### WORK INSTRUCTION
Read through the lines below for the string "defect" and copy each one that has it.

### SUPPLIED ENTRIES
{"formula": "production of SiH3⁻ plus Bi(SiH3)2 by dissociative attachment of a free electron to vapor-phase Bi(SiH3)3", "xc": "r²SCAN-D4//ωB97X-D3(BJ)", "remark": "not checked against measurements", "thermochemical threshold energy at 0 K [eV]": 0.85}
{"formula": "free pair of neutral helium and barium atoms", "case": "lowest electronic state found, head-on collision, by centre-of-mass energy", "xc": "scalar-relativistic MP2", "remark": "not checked against measurements", "distance of closest approach (at 1 eV) [Å]": 2.105, "distance of closest approach (at 3 eV) [Å]": 1.733, "distance of closest approach (at 10 eV) [Å]": 1.363, "distance of closest approach (at 30 eV) [Å]": 1.026, "distance of closest approach (at 100 eV) [Å]": 0.720, "distance of closest approach (at 300 eV) [Å]": 0.489}
{"formula": "non-crystalline HfO2", "case": "one Ar atom, at one cell's lowest site, centred 2.34 Å from the nearest atom of the undisturbed glass, closest contact Ar to O 2.57 Å, at rest", "xc": "r²SCAN+rVV10", "remark": "a learned potential made the glass; bonds of the glass change", "harmonic wavenumber of the guest with the glass held still (highest mode) [cm-1]": 250, "harmonic wavenumber of the guest with the glass held still (2nd highest mode) [cm-1]": 220, "harmonic wavenumber of the guest with the glass held still (3rd highest mode) [cm-1]": 140}
{"formula": "alpha-aluminum(III) oxide", "case": "O-site vacancy (V_O), charge -1, spin 1/2, about C1 symmetry, nucleus: O with 4 Al at 1.82 to 1.97 Å, 1.89 Å from the atom with the most spin", "xc": "DD-PBE0 on HSE06 geometries", "remark": "this charge is never the stable one", "isotropic ¹⁷O hyperfine coupling a [MHz]": -57.8, "axial ¹⁷O hyperfine coupling b (A∥ = a + 2b) [MHz]": -5.19, "quadrupole coupling eQVzz/h of ¹⁷O [MHz]": 2.36, "net spin on the atom (in its Voronoi cell) [electrons]": 0.044}
{"formula": "a-InGaZnO4 with OH coverage of 6.9 nm⁻²", "case": "surface Ga atom (bonded to 4 O; 2.1 Å below the adsorbate-free surface's top heavy atom) beside reacted GaMe3 (split into C2H6Ga (on O) and CH3 (on Ga)), coverage 0.86 per nm²", "xc": "PBEsol ΔSCF on r²SCAN+rVV10 geometries", "remark": "its lab check passed, but had no case like this; one small patch, and a learned potential made the glass; the surface is metastable, as it has a lower form; other products may be lower", "core-level Ga 2p3/2 binding-energy shift (relative to the substrate's own line) [eV]": 0.62}
{"formula": "γ-indium(II) selenide", "case": "H interstitial defect (H_i)", "xc": "r²SCAN+rVV10", "Bader charge of the H atom (defect charge +1) [e]": -0.43, "Bader charge of the H atom (defect charge -1) [e]": -0.55}
{"formula": "4H-SiC", "sg": "P63mc", "case": "interstitial Fe, net spin 2 μB at charge 0 and 1 μB at charge -1", "xc": "HISS + one-dimensional multiphonon theory with HSE06 coupling", "remark": "from an extrapolated curve; such values missed their lab check badly, and real capture can be far faster", "direct multiphonon capture cross-section at 300 K (electron capture at charge 0) [cm²]": 8e-15}
{"formula": "amorphous In-Ga-O with In:Ga = 3:1", "case": "Ga atom (with a share of the trapped electrons; neighbours O at 1.83, 1.88 and 2.03 Å; nearest metal In at 2.70 Å; 2.69 Å from the defect) at an O vacancy holding one H (charge -1; as H on metal; the missing O was bonded to 1 In and 2 Ga; nearest metals Ga at 1.8 Å, In at 2.0 Å, Ga at 2.7 Å, Ga at 3.0 Å and Ga at 3.5 Å)", "xc": "DFT-r2SCAN", "remark": "such values missed their lab check; a learned potential made the glass; it may ionize in a larger cell; metals trap two of the electrons, and in HSE06 such forms are almost never as stable as charge +1", "quadrupole coupling C_Q of ⁷¹Ga [MHz]": 22.2, "field-gradient asymmetry η": 0.47}
{"formula": "α-cristobalite SiO2(101) with 4.9 single silanols per nm²", "case": "band of the Si-I stretch of I bonded to Si (mixed with the skeletal bend at SiH2 bonded to I and O; one mode per cell) at the reacting site before the step O-SiH2I* + H2O → O-SiH2(OH)* + HI (earlier: SiH2I2 binds at O-H and loses I as HI), 1.6 nm² cell", "xc": "DFT-PBEsol", "mean length of the stretching bonds [Å]": 2.470}
{"formula": "gaseous Mo(CO)4(CNMe)", "case": "name: tetracarbonyl(methyl isocyanide)molybdenum", "xc": "ωB97X-D3(BJ)", "shortest Mo-C distance (center to ligand) [Å]": 1.928, "longest Mo-C distance (center to ligand) [Å]": 2.136, "smallest C-Mo-C angle [degrees]": 88, "largest C-Mo-C angle [degrees]": 179}
{"formula": "short-circuited Pt(111)/wurtzite Al0.67Sc0.33N(0001)/Pt(111) capacitor", "case": "8 cation planes thick, ordered alloy with zigzag chains of the rarer cation, fcc Pt strained to fit the film, abrupt single-domain model, with 1/3 N removed for each outermost cation at its top interface, polarized away from the top interface", "xc": "r²SCAN+rVV10", "remark": "not checked against measurements", "shift of the top interface's electron barrier from the stoichiometric interface's [eV]": -0.24}
{"formula": "gas-phase dissociative ionization e⁻ + TiCpBr3 → TiBr3 + Cp⁺ + 2 e⁻", "xc": "ωB97M-V//ωB97X-D3(BJ)", "remark": "not checked against measurements", "thermochemical threshold energy at 0 K [eV]": 11.31}
{"formula": "N2H4 adsorbed on Ir(111)-(2×2)-O with 0.25 ML O in fcc hollows", "case": "coverage 0.98 per nm², intact", "xc": "r²SCAN+rVV10", "net Bader charge on the adsorbate [e]": 0.31, "work function change on adsorption [eV]": -0.62}
{"formula": "NiSi2", "sg": "Fm-3m", "case": "free-standing 0.72 nm thick (100) film, 5 atomic layers, both faces Si-terminated", "xc": "DFT-r2SCAN", "remark": "this method missed its lab check on elements' work functions", "work function [eV]": 5.02}
{"formula": "a-SiO2 between two Ru(0001) contacts (1.1 extra O/nm²)", "case": "Si atom (bonded to 4 O at 1.60 to 1.63 Å; 5.5 Å into the amorphous SiO2 from the electrode's outer plane) in a stack", "xc": "LAK ΔSCF on r²SCAN geometries", "remark": "atoms' shifts narrowly missed their lab check; one small model of the interface; the shift's zero is unsure by a few tenths of an eV; the frozen core made Si's shifts 12% too large in test molecules", "core-level Si 2p binding-energy shift (relative to the mean line 3 to 5.5 Å from the metal in the amorphous SiO2) [eV]": -0.16}
{"formula": "TiO2 (anatase, (101) surface, no adsorbates)", "case": "ordered monolayer of the thiol C11H24OS (R-SH → RS* + H*, R = 11-hydroxyundecyl, H* on a surface anion), 5.17 molecules per nm², 2 per cell", "xc": "rev-vdW-DF2", "remark": "protons moved, so the layer isn't quite the equation's product", "number of gauche bonds in the tails [per cell]": 0, "mean number of bonds to the surface [per molecule]": 1, "mean bond length from the molecule's S to the surface's Ti [Å]": 2.60}
{"formula": "a single Sn adatom on bare θ-TaN(0001), ending in Ta", "xc": "transition-state theory on RPBE with rev-vdW-DF2's prefactor", "remark": "the same calculation in r2SCAN+rVV10 missed its lab check on barriers", "rate per path of hopping in the easiest direction (25 °C) [s⁻¹]": 4.5e+09, "rate per path of hopping in the easiest direction (100 °C) [s⁻¹]": 1.5e+10, "rate per path of hopping in the easiest direction (250 °C) [s⁻¹]": 5.9e+10}
{"formula": "SiCl4 adsorbed at the bare (110) facet of InAs", "case": "coverage 0.64 per nm², intact", "xc": "HSE06-D3//r²SCAN+rVV10", "remark": "the same calculation in r2SCAN+rVV10 missed its lab check; at best metastable, as a reacted form is lower in r2SCAN+rVV10", "adsorption energy (negative if bound) [eV]": -0.69}
{"formula": "Mo-terminated A15 Mo3Al(001) / 8.2 Cl atoms per nm² / AlMo2-terminated A15 Mo3Al(001) junction", "case": "listed from the bottom up, close-packed rows parallel", "xc": "DFT-PBEsol", "remark": "the same calculation in r2SCAN missed its lab check; an idealized interface; a lower structure may exist", "work of separation (at the weakest cut) [J/m²]": 1.87}
{"formula": "Si(111) with one H bonded to every outermost Si atom", "case": "etch step F2(g) → F (on a further H) + F (on a further Si), with the surface's Si-H parted, which frees HF (the first reaction of F2 near the Si-Si back bond of (*Si)3SiF), 1.15 nm² cell", "xc": "ωB97M-V//r²SCAN+rVV10", "remark": "not checked against measurements", "reaction energy (from the separated reactants to the product) [eV]": -6.81}
{"formula": "Sb-doped Si3Ge (P-4m2, 3.12% of Ge sites substituted, 3.8×10²⁰ cm⁻³)", "case": "ordered alloy, periodic array of neutral dopants, at the undoped r2SCAN lattice, no spin-orbit coupling", "xc": "DFT-r2SCAN", "remark": "not checked against measurements; the sampled k-points may miss some valleys", "Fermi level above the conduction band edge [eV]": 0.307}
{"formula": "gas-phase dissociation InH(NMe2)2⁻ → In(NMe2)2⁻ + H", "xc": "ωB97M-V//ωB97X-D3(BJ)", "remark": "not checked against measurements", "dissociation energy at 0 K [eV]": 1.54}
{"formula": "HfCp2Cl2 adsorbed on Si0.5Ge0.5(100)-(2×1), with one H on each dimer atom", "case": "coverage 0.82 per nm², intact", "xc": "ωB97M-V//r²SCAN+rVV10", "remark": "not checked against measurements; one random arrangement of the alloy", "adsorption energy (negative if bound) [eV]": -0.77}
{"formula": "silicon monovacancy on the mixed silicon–tantalum termination of CuAl2-type Ta2Si(110)", "case": "ideal cut, lowest-energy termination", "xc": "RPBE", "remark": "the same calculation in r2SCAN missed its lab check on pure metals' adatoms; its lowest form is Ta vacancy plus Ta on Si's site; this ideal face wouldn't be stable in equilibrium", "migration barrier (along [001]) [eV]": 0.78, "activation energy of diffusion, formation plus migration (along [001], stoichiometric crystal at 300 °C) [eV]": 2.11, "migration barrier counted from the lowest metastable state on its path (along [001]) [eV]": 0.67, "migration barrier (across [001]) [eV]": 1.87, "activation energy of diffusion, formation plus migration (across [001], stoichiometric crystal at 300 °C) [eV]": 3.20, "migration barrier counted from the lowest metastable state on its path (across [001]) [eV]": 1.76}
{"formula": "InGaZnO4:Al (R3m, 11.1% substitution on the Zn site, [Al] = 1.4×10²¹ cm⁻³)", "case": "crystal with Ga and Zn in separate layers, periodic array of neutral dopants, at the undoped r2SCAN lattice, no spin-orbit coupling", "xc": "HSE06 on r²SCAN geometries", "remark": "not checked against measurements", "Fermi level above the conduction band edge [eV]": 1.362}
{"formula": "gaseous RuCp(SiH3)(CO)", "case": "name: carbonyl(cyclopentadienyl)(silyl)ruthenium", "xc": "binary-encounter-Bethe (BEB) theory on Hartree-Fock orbitals with an ωB97M-V threshold", "remark": "not checked against measurements; Hartree-Fock's electronic state may differ from DFT's", "electron-impact ionization rate coefficient (Maxwellian electrons, kT = 2 eV) [m³/s]": 9.1e-16, "electron-impact ionization rate coefficient (Maxwellian electrons, kT = 3 eV) [m³/s]": 5.9e-15, "electron-impact ionization rate coefficient (Maxwellian electrons, kT = 5 eV) [m³/s]": 3.3e-14, "electron-impact ionization rate coefficient (Maxwellian electrons, kT = 10 eV) [m³/s]": 1.6e-13}
{"formula": "Sb in place of one Ti atom 4.0 Å below the Al-terminated Al3Ti(110) surface", "case": "Sb relaxes off the site", "xc": "rev-vdW-DF2", "height of Sb above the clean surface's top atoms [Å]": -2.86, "displacement of Sb from the lattice site [Å]": 1.16, "distance from Sb to the nearest Al [Å]": 2.78, "distance from Sb to the nearest Ti [Å]": 3.11, "Bader charge of Sb [e]": -1.32, "largest displacement of a host atom [Å]": 1.02}
{"formula": "TiN", "sg": "Fm-3m", "case": "(100) surface, unreconstructed", "xc": "DFT-PBEsol", "remark": "not checked against measurements", "surface energy [J/m²]": 1.5}
{"formula": "vacuum-separated ZrO2 (111) slab containing 5 cation planes and constructed from the non-centrosymmetric orthorhombic structure (space group Pca2_1)", "case": "polar axis c, with 1 NH3 taken up on each face per 46 Å² cell", "xc": "LDA on r²SCAN+rVV10 geometries", "remark": "not checked against measurements", "energy of the crystal that it was cut from relative to the bulk monoclinic (P21/c) phase [meV per cation]": 40.1}
{"formula": "the aqueous cleavage of the Si-O bond of Si(CH3)2F-OSiH3 (a cluster model of a low-k organosilicate) by HF", "case": "3 further explicit waters, etchant at 1 mol/L, associative path", "xc": "PBE0-D3(BJ)/SMD//B3LYP-D4", "remark": "this method missed its lab check", "Gibbs energy barrier at 25 °C (largest rise from the reactants or any minimum reached first) [kJ/mol]": 71.6, "log10 of the Eyring rate per bond in s⁻¹ (25 °C, 1 mol/L of etchant)": 0.3}
{"formula": "clean W(110)", "case": "surface W atom (bonded to H and 10 W, and to Si of the adsorbate; level with the adsorbate-free surface's top heavy atom; one of 2 alike) beside reacted SiH3(NiPr2) (split into C6H16NSi (on W) and H (on W)), coverage 0.88 per nm²", "xc": "r²SCAN on r²SCAN+rVV10 geometries", "remark": "other products may be lower", "Bader charge of W (ground state) [e]": 0.14, "Bader charge of W (with the core hole, counting its charge) [e]": -0.50}
{"formula": "2H-molybdenum(IV) telluride", "sg": "P6_3/mmc, hexagonal", "case": "Mo-site Ru (Ru_Mo)", "xc": "G0W0 from r²SCAN + r²SCAN+rVV10 relaxation energies", "remark": "less sure for a partly filled d or f shell; a charge may not be stable; not converged with the cell's size; not checked against measurements", "transition level above valence band (+2/+1) [eV]": 0.11}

### ANSWER FOR THE TASK
{"formula": "γ-indium(II) selenide", "case": "H interstitial defect (H_i)", "xc": "r²SCAN+rVV10", "Bader charge of the H atom (defect charge +1) [e]": -0.43, "Bader charge of the H atom (defect charge -1) [e]": -0.55}
{"formula": "amorphous In-Ga-O with In:Ga = 3:1", "case": "Ga atom (with a share of the trapped electrons; neighbours O at 1.83, 1.88 and 2.03 Å; nearest metal In at 2.70 Å; 2.69 Å from the defect) at an O vacancy holding one H (charge -1; as H on metal; the missing O was bonded to 1 In and 2 Ga; nearest metals Ga at 1.8 Å, In at 2.0 Å, Ga at 2.7 Å, Ga at 3.0 Å and Ga at 3.5 Å)", "xc": "DFT-r2SCAN", "remark": "such values missed their lab check; a learned potential made the glass; it may ionize in a larger cell; metals trap two of the electrons, and in HSE06 such forms are almost never as stable as charge +1", "quadrupole coupling C_Q of ⁷¹Ga [MHz]": 22.2, "field-gradient asymmetry η": 0.47}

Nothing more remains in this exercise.